* [AIM OF THE TASK]: Lines before the one containing "Y₀.₂Bi₁.₈W₂O₉ is 3.2, 0.0145, 107, 71, -1.97" in the records below are to be left out; that line and all after it, through the end, are to be retyped exactly.

(Stored data)
--- START ---
Estimates, from a fitted model

For each compound: ML-estimated bandgap [eV]; ML-estimated thermal conductivity [W/(cm K)]; ML-estimated Young's modulus [GPa]; ML-estimated compression modulus [gigapascals]; ML-estimated energy of formation [eV/atom]
Rb3BeCl5 (space group P4/ncc) is 7.4, 0.0077, 19.0, 15.2, -2.15
Gd₂GeO₅ is 5.5, 0.0279, 127, 102, -3.21
In₆GePbS₁₁ is 1.9, 0.0086, 53, 45.7, -0.67
cubic Ba₀.₉₇Fe₀.₀₃Se (space group Fm3̄m) is 3.0, 0.0302, 56, 41.8, -2.26
Nd2Cd0.05S0.95O2 is 4.3, 0.054, 145, 112, -3.56
LuIn₃Se₆ is 1.4, 0.0083, 48.2, 44.8, -0.97
K9Bi13O24 is 2.7, 0.0177, 44.9, 29.6, -1.44
orthorhombic Ba₃Si₂SnSe₈ (space group Pnma) is 2.1, 0.0052, 39.9, 30.9, -1.35
orthorhombic Cs₂BaGe₃Se₈ (space group P2₁2₁2₁) is 2.3, 0.00461, 24.3, 16.6, -0.97
GdBiP₂O₈ is 5.1, 0.0187, 117, 97, -2.69
HgB2S4 is 2.9, 0.0220, 54, 41.6, -0.42
K₂Al₃CuSe₆ is 2.6, 0.0082, 37.4, 29.7, -1.19
NaGaGe₃Te₈ is 0.9, 0.0061, 28.1, 22.3, -0.31
Rb₂CdSe₁.₉₉S₀.₀₁O₆ is 4.8, 0.0109, 51, 40.3, -1.47
Er3AgSe5 is 1.9, 0.0135, 66, 62, -1.72
Cs₁₉H₁₉Hg₇C₃.₉Si₀.₁Se₁₉N₄ is 2.1, 0.00450, 18.0, 14.7, -0.60
F₃N is 9.7, 0.0202, 7.2, 3.77, -0.56
Ca₆.₃₃Gd₅Mo₀.₂S₆.₈O₄ is 1.3, 0.0161, 115, 82, -2.64
Bi₄ClO₄F₃ is 3.5, 0.0098, 81, 73, -1.75
Sr3Y2Ag2Sb6S20 is 1.6, 0.0063, 52, 41.4, -0.94
TiH₃BrN₂ is 2.2, 0.0248, 41.8, 24.8, -0.76
CuPbO₃ is 1.6, 0.0378, 75, 54, -0.86
Y₆MoS₁₂ is 1.7, 0.0155, 85, 71, -1.98
Cu₁.₈₀₄₈Co₀.₁₁₅₂O₀.₉₆N₀.₁₂ is 2.1, 0.0191, 57, 108, -0.53
Ba5In4Se4S7 is 2.5, 0.0079, 49.9, 40.3, -1.62
orthorhombic CsYBeTe₃ (space group Cmcm) is 1.9, 0.0109, 34.0, 22.3, -1.22
Y₀.₂Bi₁.₈W₂O₉ is 3.2, 0.0145, 107, 71, -1.97
CsLaS₁.₉O₀.₁ is 3.6, 0.0112, 53, 38.4, -2.17
Zr0.9Sn0.1S2 is 1.7, 0.0472, 61, 39.4, -1.66
Cs2NaScBr6 is 4.3, 0.0062, 24.9, 17.3, -2.08
Na₂Al₂ZrS₆ is 2.9, 0.0130, 42.9, 29.8, -1.54
strontium magnesium tantalate is 4.5, 0.0298, 218, 148, -3.34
--- END ---
* [EXERCISE SOLUTION]:
Y₀.₂Bi₁.₈W₂O₉ is 3.2, 0.0145, 107, 71, -1.97
CsLaS₁.₉O₀.₁ is 3.6, 0.0112, 53, 38.4, -2.17
Zr0.9Sn0.1S2 is 1.7, 0.0472, 61, 39.4, -1.66
Cs2NaScBr6 is 4.3, 0.0062, 24.9, 17.3, -2.08
Na₂Al₂ZrS₆ is 2.9, 0.0130, 42.9, 29.8, -1.54
strontium magnesium tantalate is 4.5, 0.0298, 218, 148, -3.34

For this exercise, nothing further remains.